- What the exercise asks
Repeat exactly the lines from the one containing "the lattice of" through the last line of the records below, both included, and nothing else.

━━━ Records for the task ━━━

{"formula": "HfTi3N4", "sg": "C2/m", "case": "-1.2% biaxial strain in the (100) plane", "xc": "DFT-PBEsol", "volume per atom [Å^3/atom]": 9.7}
{"formula": "SnGe3Si2N8", "sg": "Pm", "case": "+1.5% shear strain between [001] and [010]", "xc": "DFT-PBE", "electron band mass [m_0]": 0.30}
{"formula": "InSc₃N₄", "sg": "Pmm2, #25", "xc": "DFT-PBE", "remark": "doubtful", "mean electronic dielectric constant ε∞": 7.452, "static refractive index n(0) averaged over directions": 2.730}
{"formula": "Mn₇FeNi₈", "sg": "Fmmm, #69", "xc": "DFT-PBEsol", "density of states N(E) averaged over approximately EF ± 0.4 eV [states/eV per atom]": 0.841, "spin polarisation near the Fermi level [%]": -47.38, "largest local magnetic moment (spin contribution) [μ_B]": 3.469}
{"formula": "Bi2FeAlO6", "sg": "P4/mmm", "xc": "DFT (r2SCAN)", "total magnetic moment per atom [μB per atom]": 0.47}
{"formula": "Al₃B₅N₈", "sg": "C2, #5", "case": "+3% biaxial strain in the (100) plane", "xc": "HSE06@PBE", "calculated direct band gap [eV]": 4.242}
{"formula": "KSrCO₃F", "sg": "P6̄m2, #187", "xc": "DFT-PBEsol", "electron band mass [m_0]": 0.59}
{"formula": "GaAlNP", "sg": "Pmm2, #25", "xc": "PET-OMat-S (machine-learned potential)", "bulk modulus B [GPa]": 111}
Simulation summary

YNi2As2 [P4/nmm]; DFT (r2SCAN); 400–700 nm absorption cross section per volume of a sphere in water in the small-particle limit: 17 μm²/μm³; 700–1350 nm absorption cross section per volume of a sphere in water in the small-particle limit: 7.1 μm²/μm³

Simulation summary

crystal	space group	functional	remark	heat of formation [eV/atom]
S5 Sn1 Te1 V2	#156	HSE06+D3(BJ)	doubtful: it includes the strain energy of another functional's geometry	-0.65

P42/nmc tetragonal ZrO$_{2}$ containing 12.5% cerium on the metal sites, clamped to the polar phase's (111) plane at 0% biaxial strain, in its own lowest orientation, one quasi-random Zr28Ce4O64 cell
functional: r2SCAN+rVV10
Z*(Ce), mean: 5.44 e
Z*(Zr), mean: 5.51 e
Z*(O), mean: -2.75 e

polar orthorhombic (Pca21) HfO2 with Ce on 6.25% of the cation sites, with the dopants filling adjacent cation planes in turn, normal to the polar phase's b axis, stress-free, Hf30Ce2O64 cell
functional: r2SCAN+rVV10
Z*(Ce), mean: 5.45 e
Z*(Hf), mean: 5.24 e
Z*(O), mean: -2.63 e

polar orthorhombic (Pca21) ZrO2 with Ce on 6.25% of the cation sites, with the dopants filling adjacent cation planes in turn, normal to the polar phase's c axis, stress-free, Zr30Ce2O64 cell
functional: r2SCAN+rVV10
Z*(Ce), mean: 5.54 e
Z*(Zr), mean: 5.41 e
Z*(O), mean: -2.71 e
First-principles data

crystal; case; method; remark; lg(k/s⁻¹) per bond from Eyring theory at 80 °C and c(etchant) = 1 mol/L
the aqueous cleavage of the Ge-Si bond of GeH3-SiH3 (a cluster model of SiGe) by F⁻; 3 further explicit waters, etchant at 1 mol/L, direct path with no adduct; PBE0-D3(BJ)/SMD//B3LYP-D4; "this method missed its lab check; the change with temperature is unreliable; ωB97M-V's barriers for Ge and SiGe are far above those from measured etch rates"; -12.7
{"formula": "Au4MnTe4", "sg": "I-42m", "xc": "PBEsol+SOC", "net magnetic moment μ [μB per atom]": 0.43}
{"formula": "BaTaCoO6", "sg": "P312", "case": "spins parallel", "xc": "HSE", "net magnetic moment μ [μB per atom]": 0.22}
{"formula": "NbMnPd6", "sg": "No. 123", "case": "at 10 GPa", "xc": "PBEsol+SOC", "net magnetic moment μ [μB per atom]": 0.57}
{"formula": "MnNiSi", "sg": "No. 194", "xc": "GGA-PBEsol", "net magnetic moment μ [μB per atom]": 0.78, "measured": "MnNiSi (orthorhombic Co2P type, Pnma): saturation moment per atom 0.837 μB (powder, Faraday method)"}
{"formula": "Fe4Pt3Pd", "sg": "No. 47", "xc": "DFT-LDA", "net magnetic moment μ [μB per atom]": 1.61}
{"formula": "Mg2In3MnS8", "sg": "No. 166", "case": "at 1.5 GPa", "xc": "PBEsol+SOC", "net magnetic moment μ [μB per atom]": 0.29}
{"formula": "CsRbIrCl4Br2", "sg": "I-4m2", "case": "+1.2% biaxial strain in the (001) plane", "xc": "GAM", "net magnetic moment μ [μB per atom]": 0.11}
{"formula": "NpP2", "sg": "No. 129", "xc": "LDA+SOC", "net magnetic moment μ [μB per atom]": 0.55}
{"formula": "Ti7Te", "sg": "No. 225", "case": "on the lattice of Zr7Te", "xc": "DFT-LDA", "net magnetic moment μ [μB per atom]": 0.00}
{"formula": "Sc2MnNi3", "sg": "No. 65", "xc": "WC", "net magnetic moment μ [μB per atom]": 0.66}
{"formula": "IrMn", "sg": "No. 123", "case": "+1.5% biaxial strain in the (001) plane", "xc": "r²SCAN", "net magnetic moment μ [μB per atom]": 0.00}
{"formula": "Co2PdCu2", "sg": "C2/m", "case": "spins up-up-down", "xc": "GGA-PBEsol", "net magnetic moment μ [μB per atom]": 0.25}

DFT results

Compound  Space group  Case  Method  E_form [eV]
Nb3S4  P63/m  neutral S vacancy (6-fold site), 28-atom cell, S-rich  GGA-PBEsol  3.4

━━━

- Solution for this exercise
{"formula": "Ti7Te", "sg": "No. 225", "case": "on the lattice of Zr7Te", "xc": "DFT-LDA", "net magnetic moment μ [μB per atom]": 0.00}
{"formula": "Sc2MnNi3", "sg": "No. 65", "xc": "WC", "net magnetic moment μ [μB per atom]": 0.66}
{"formula": "IrMn", "sg": "No. 123", "case": "+1.5% biaxial strain in the (001) plane", "xc": "r²SCAN", "net magnetic moment μ [μB per atom]": 0.00}
{"formula": "Co2PdCu2", "sg": "C2/m", "case": "spins up-up-down", "xc": "GGA-PBEsol", "net magnetic moment μ [μB per atom]": 0.25}

DFT results

Compound  Space group  Case  Method  E_form [eV]
Nb3S4  P63/m  neutral S vacancy (6-fold site), 28-atom cell, S-rich  GGA-PBEsol  3.4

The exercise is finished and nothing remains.